WHAT THE TASK ASKS: The expected output is exactly the lines below, starting at the line with "(r2SCAN) | 3.49 |" and ending at the line with "PSrO3 is 8.1", both included; no other line belongs in it.

##### DATA EXCERPTS #####

Estimates, from a fitted model

Columns: ML-estimated bandgap [eV]; ML-estimated incompressibility [gigapascals]; ML-estimated Debye temperature θ_D [K]; ML-estimated linear thermal expansivity [ppm/K]
InBi3SeO9, 3.00 71 260 11.1
Cd0.27Mn0.73Te, 2.13 36.0 160 4.4
Ga2TmClO4, 4.74 111 400 9.2
W0.9Nb0.1Se2, 1.39 50 220 8.6
BiLiSe2, 0.21 40.4 200 21.8
Na2Zn3S0.04Se3.96, 2.81 37.3 230 19.6
Ga2Cu2SiSe6, 2.02 57 250 10.0
Y3K3B2S13, 2.97 33.7 260 19.4
Ge2Sb2Se5, 0.92 44.3 210 16.0
Al2MgSe4, 3.46 44.3 270 10.4
Sr4SbAsO, 1.41 47.9 260 15.7
PdCd2Cs2Br6Cl4, 2.11 13.7 130 30.5
Cu2SnGePbS5, 1.53 51 250 10.5
ZnK2Ge3Se8, 2.31 20.7 180 19.6
Ba1.92Ca0.08ZnSb2, 0.67 35.8 190 15.8
InCs3As2, 1.11 15.3 120 27.4
Lu2Ca3O6, 5.63 114 420 11.2
Lu0.73Pr0.27VO4, 3.51 130 400 4.3
Cd0.93Mg0.07Te, 1.66 41.1 160 5.2
Y2C3N6, 4.11 88 430 8.4
In0.96Au0.04N, 1.26 137 370 5.4
K2Bi2Ti3O10, 3.24 87 390 9.8
Ba0.3Sr2.7BiN, 0.85 47.9 240 14.3
rhombohedral OTaN2 [No. 166], 1.81 196 400 4.6
Cu2GeSe0.85S2.15, 1.48 75 300 9.9
SnSmRbS4, 2.54 25.9 200 16.3
MgGeP2, 2.08 71 400 4.3
K2Ca3O8, 4.33 61 410 20.0
rhombohedral Ca0.8Cd0.2CO3 [No. 167], 5.68 80 440 14.8
BSbTe4, 0.57 24.1 150 16.9
Yb0.7Sr0.3HI, 2.14 28.7 180 22.8
BeBaB2O5, 6.46 76 410 12.9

Estimates, from a fitted model

For each compound: ML-estimated highest phonon frequency ω_max [cm⁻¹]; ML-estimated formation enthalpy [eV per atom]
Ag0.03Cu1.77S 324, -0.26
ErFeAsO 499, -1.93
CuAl4H6O5 2004, -1.73
Ag3InS3 322, -0.36
CuAg(WO4)2 952, -1.69
ClF5 879, -0.71
BaNa4BAs3 869, -0.59
CsAgN2 1525, 0.14
Ba2CdCrO6 837, -2.37
Li3Eu2Fe3Ag2Sb5 317, -0.50
Fe2SeO6 873, -1.28
Mg2As0.98P1.02O7 1208, -2.55
Ga4C3 746, 0.16
Ru2O3 653, -1.00
Ti1.86Fe0.14CuS4 394, -1.21
Er0.05Sc1.95O3 698, -3.97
Properties predicted by machine learning for possibly hypothetical materials (not calculations).

| Formula | Symmetry | Method | Frohlich constant for electrons |
|---|---|---|---|
| Li14 N6 O3 V2 | P-3, no. 147 | ML-DFT (r2SCAN) | 3.49 |
| O8 Pd3 Ti1 | Pm, no. 6 | ML-DFT (r2SCAN) | 0.82 |
| Cd1 Li4 O6 Y2 | Fd-3m, no. 227 | ML-DFT (r2SCAN) | 2.34 |
| Ba2 Br1 H1 O1 | P2_12_12, no. 18 | ML-DFT (r2SCAN) | 3.7 |
| Gd2 O7 Si2 | C2/m, no. 12 | ML-DFT (r2SCAN) | 4.4 |
| Ca2 N4 W1 Zn1 | Pmn2_1, no. 31 | ML-DFT (r2SCAN) | 2.09 |
| Li2 O2 | Immm, no. 71 | ML-r²SCAN+rVV10 and r²SCAN | 3.64 |
| Bi1 Br1 O2 Sr1 | Cmcm, no. 63 | ML-DFT (r2SCAN) | 3.05 |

Estimates, from a fitted model

For each compound: ML-estimated volume per atom V₀ [Å³ per atom]; ML-estimated formation enthalpy [eV atom⁻¹]; ML-estimated incompressibility [gigapascals]; ML-estimated linear thermal expansion coefficient [×10⁻⁶ K⁻¹]
F2LaS2Sb is 20 -2.37 48 16.7
Cs0.03K0.97P is 29 -0.51 21 31.0
FeCuAsO5 is 11.7 -1.40 90 7.5
CsNb4F11 (Pmma) is 14.8 -3.01 52 16.1
SmMn is 23 -0.04 47 14.0
Cs2Ni3S4 is 24 -0.86 25 24.2
Ni0.84Cu0.16Al2O4 (Fd-3m) is 9.4 -2.82 210 7.0
La2Zr1.72Ce0.28O7 is 14.2 -3.85 160 8.8
Li2In2P2HO10 is 11.0 -2.32 80 11.5
Cr3H16C4Se4N4 is 11.6 -0.24 18 21.3
TiNiP is 12.5 -1.07 180 11.1
BaHoFe2Se5 is 24 -1.32 49 14.8
Na2Cd2O3 (P21/c) is 14.7 -1.40 66 16.9
NaCa2TbGe2 is 26 -0.69 46 16.5
LuGaO3 (Pnma) is 11.1 -3.09 200 8.6
ZrAl13 is 17.3 -0.17 80 17.6
Ba0.48Sr0.52SnF4 is 16.7 -3.24 33 22.6
Hf2Ag6Se3S13 is 22 -0.54 38 14.5
Ba3In2Se4O11 is 17.0 -1.90 53 16.7
CsC2Br2O (Cmcm) is 27 -0.85 8 33.8
AlH6C2SeF3 is 11.7 -1.07 11 26.5
Ba4Cu(CN2)4F2 is 16.0 -1.19 55 16.6
KGe2.9Si0.1As3 is 26 -0.24 23 21.2
Ba2InO6Sb is 14.1 -2.51 160 9.7
Na2RbV3O9 is 15.2 -2.41 33 20.3
Mn4Si4SnGa2H2S18 is 21 -0.82 37 9.3
AgMnP3O9 is 12.7 -2.21 71 10.0
HoZr6Ge6 is 19.3 -0.92 130 9.7
HBeSn3O8 is 10.8 -1.99 150 7.1
Hg(SMo)3 is 20 -0.57 49 14.6
Ce3P4 is 23 -1.47 80 11.8
TmGaPt is 18.8 -1.10 120 12.2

Estimates, from a fitted model

Each compound, then its ML-estimated ε_0
Mg2RuO4 is 10.3
PSrO3 is 8.1
Sr3LuZrRhO8 is 17.5
C4H7N8Nb [P-1] is 5.4
LaTbWO6 is 19.6
Ca7Ta2B2P2O20 is 13.9
AgBiTeWO8 is 31.6
Ba2CuSn2O7 is 13.1
PbReO4 is 27.9
Hf0.82Sm0.18O1.943 is 19.7
SiRu12I6O17 is 11.9
Sr2CaSi2O7 [P-42_1m] is 9.5
CsF2 is 6.6
TbTaZrO6 [Pnma] is 28.6
Ni3WO6 [R3] is 13.2
Be0.7Mg0.3O is 8.4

A fitted model's guesses for materials that may not exist.

## La4Mg3Nb [R-3m, #166]
ML-r2SCAN results
phonon-limited resistivity at 300 K: 124 μΩ cm

## As7InO19 [P-6c2, #188], lithium at an interstitial site
an ML model of the study of a defect (r2SCAN, against HSE06's band edges) results
remark: further charges may be stable
defect's formation energy in mid-gap, under the growth that favours it: -0.40 eV

## Na9GaAg6Sn2Au3 [P63/m], (0001) surface
an ML model of the study of adsorption in HSE06 (starting from r2SCAN+rVV10's structures) results
adsorption energy of H by HSE06: -0.13 eV

## (01-15)-oriented CuLuS2 surface [R-3m, #166], from the bulk band edges
ML-r2SCAN results
ionization energy: 5.42 eV

## amorphous O49Y30Mg11Ti10 oxide
ML-r2SCAN+rVV10 results
remark: a learned potential made the glass
density: 4.58 g/cm³

## YF3 [P-3c1], interstitial Y
ML-r2SCAN with HSE06 band edges results
remark: further charges may be stable
transition level above valence band (0/-1): 8.62 eV

## SeTeZn2 [R3m, #160], neutral vacancy on the zinc sublattice, at the Zn-rich extreme
ML-r2SCAN results
defect formation energy: 2.48 eV

## MnSi in contact with ZnO(10-10)
ML-r2SCAN results
interface energy: 2.05 J/m²

## Mn2Ni4Ta3 [P-1, #2]
ML-r2SCAN results
energy of formation: -0.20 eV/atom

## Ge3Mn5 [I4/mcm, #140]
ML-r2SCAN results
plasma frequency: 2.76 eV

## GeIn7Pt3Sc14Sn19 [P4/mbm, #127]
ML-r2SCAN results
predicted band gap: 0.00 eV

## amorphous Zn75Ge16Ag9 oxide
ML-r2SCAN+rVV10 results
remark: a learned potential made the glass
Young's modulus: 82 GPa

#####

TASK RESPONSE:
| Li14 N6 O3 V2 | P-3, no. 147 | ML-DFT (r2SCAN) | 3.49 |
| O8 Pd3 Ti1 | Pm, no. 6 | ML-DFT (r2SCAN) | 0.82 |
| Cd1 Li4 O6 Y2 | Fd-3m, no. 227 | ML-DFT (r2SCAN) | 2.34 |
| Ba2 Br1 H1 O1 | P2_12_12, no. 18 | ML-DFT (r2SCAN) | 3.7 |
| Gd2 O7 Si2 | C2/m, no. 12 | ML-DFT (r2SCAN) | 4.4 |
| Ca2 N4 W1 Zn1 | Pmn2_1, no. 31 | ML-DFT (r2SCAN) | 2.09 |
| Li2 O2 | Immm, no. 71 | ML-r²SCAN+rVV10 and r²SCAN | 3.64 |
| Bi1 Br1 O2 Sr1 | Cmcm, no. 63 | ML-DFT (r2SCAN) | 3.05 |

Estimates, from a fitted model

For each compound: ML-estimated volume per atom V₀ [Å³ per atom]; ML-estimated formation enthalpy [eV atom⁻¹]; ML-estimated incompressibility [gigapascals]; ML-estimated linear thermal expansion coefficient [×10⁻⁶ K⁻¹]
F2LaS2Sb is 20 -2.37 48 16.7
Cs0.03K0.97P is 29 -0.51 21 31.0
FeCuAsO5 is 11.7 -1.40 90 7.5
CsNb4F11 (Pmma) is 14.8 -3.01 52 16.1
SmMn is 23 -0.04 47 14.0
Cs2Ni3S4 is 24 -0.86 25 24.2
Ni0.84Cu0.16Al2O4 (Fd-3m) is 9.4 -2.82 210 7.0
La2Zr1.72Ce0.28O7 is 14.2 -3.85 160 8.8
Li2In2P2HO10 is 11.0 -2.32 80 11.5
Cr3H16C4Se4N4 is 11.6 -0.24 18 21.3
TiNiP is 12.5 -1.07 180 11.1
BaHoFe2Se5 is 24 -1.32 49 14.8
Na2Cd2O3 (P21/c) is 14.7 -1.40 66 16.9
NaCa2TbGe2 is 26 -0.69 46 16.5
LuGaO3 (Pnma) is 11.1 -3.09 200 8.6
ZrAl13 is 17.3 -0.17 80 17.6
Ba0.48Sr0.52SnF4 is 16.7 -3.24 33 22.6
Hf2Ag6Se3S13 is 22 -0.54 38 14.5
Ba3In2Se4O11 is 17.0 -1.90 53 16.7
CsC2Br2O (Cmcm) is 27 -0.85 8 33.8
AlH6C2SeF3 is 11.7 -1.07 11 26.5
Ba4Cu(CN2)4F2 is 16.0 -1.19 55 16.6
KGe2.9Si0.1As3 is 26 -0.24 23 21.2
Ba2InO6Sb is 14.1 -2.51 160 9.7
Na2RbV3O9 is 15.2 -2.41 33 20.3
Mn4Si4SnGa2H2S18 is 21 -0.82 37 9.3
AgMnP3O9 is 12.7 -2.21 71 10.0
HoZr6Ge6 is 19.3 -0.92 130 9.7
HBeSn3O8 is 10.8 -1.99 150 7.1
Hg(SMo)3 is 20 -0.57 49 14.6
Ce3P4 is 23 -1.47 80 11.8
TmGaPt is 18.8 -1.10 120 12.2

Estimates, from a fitted model

Each compound, then its ML-estimated ε_0
Mg2RuO4 is 10.3
PSrO3 is 8.1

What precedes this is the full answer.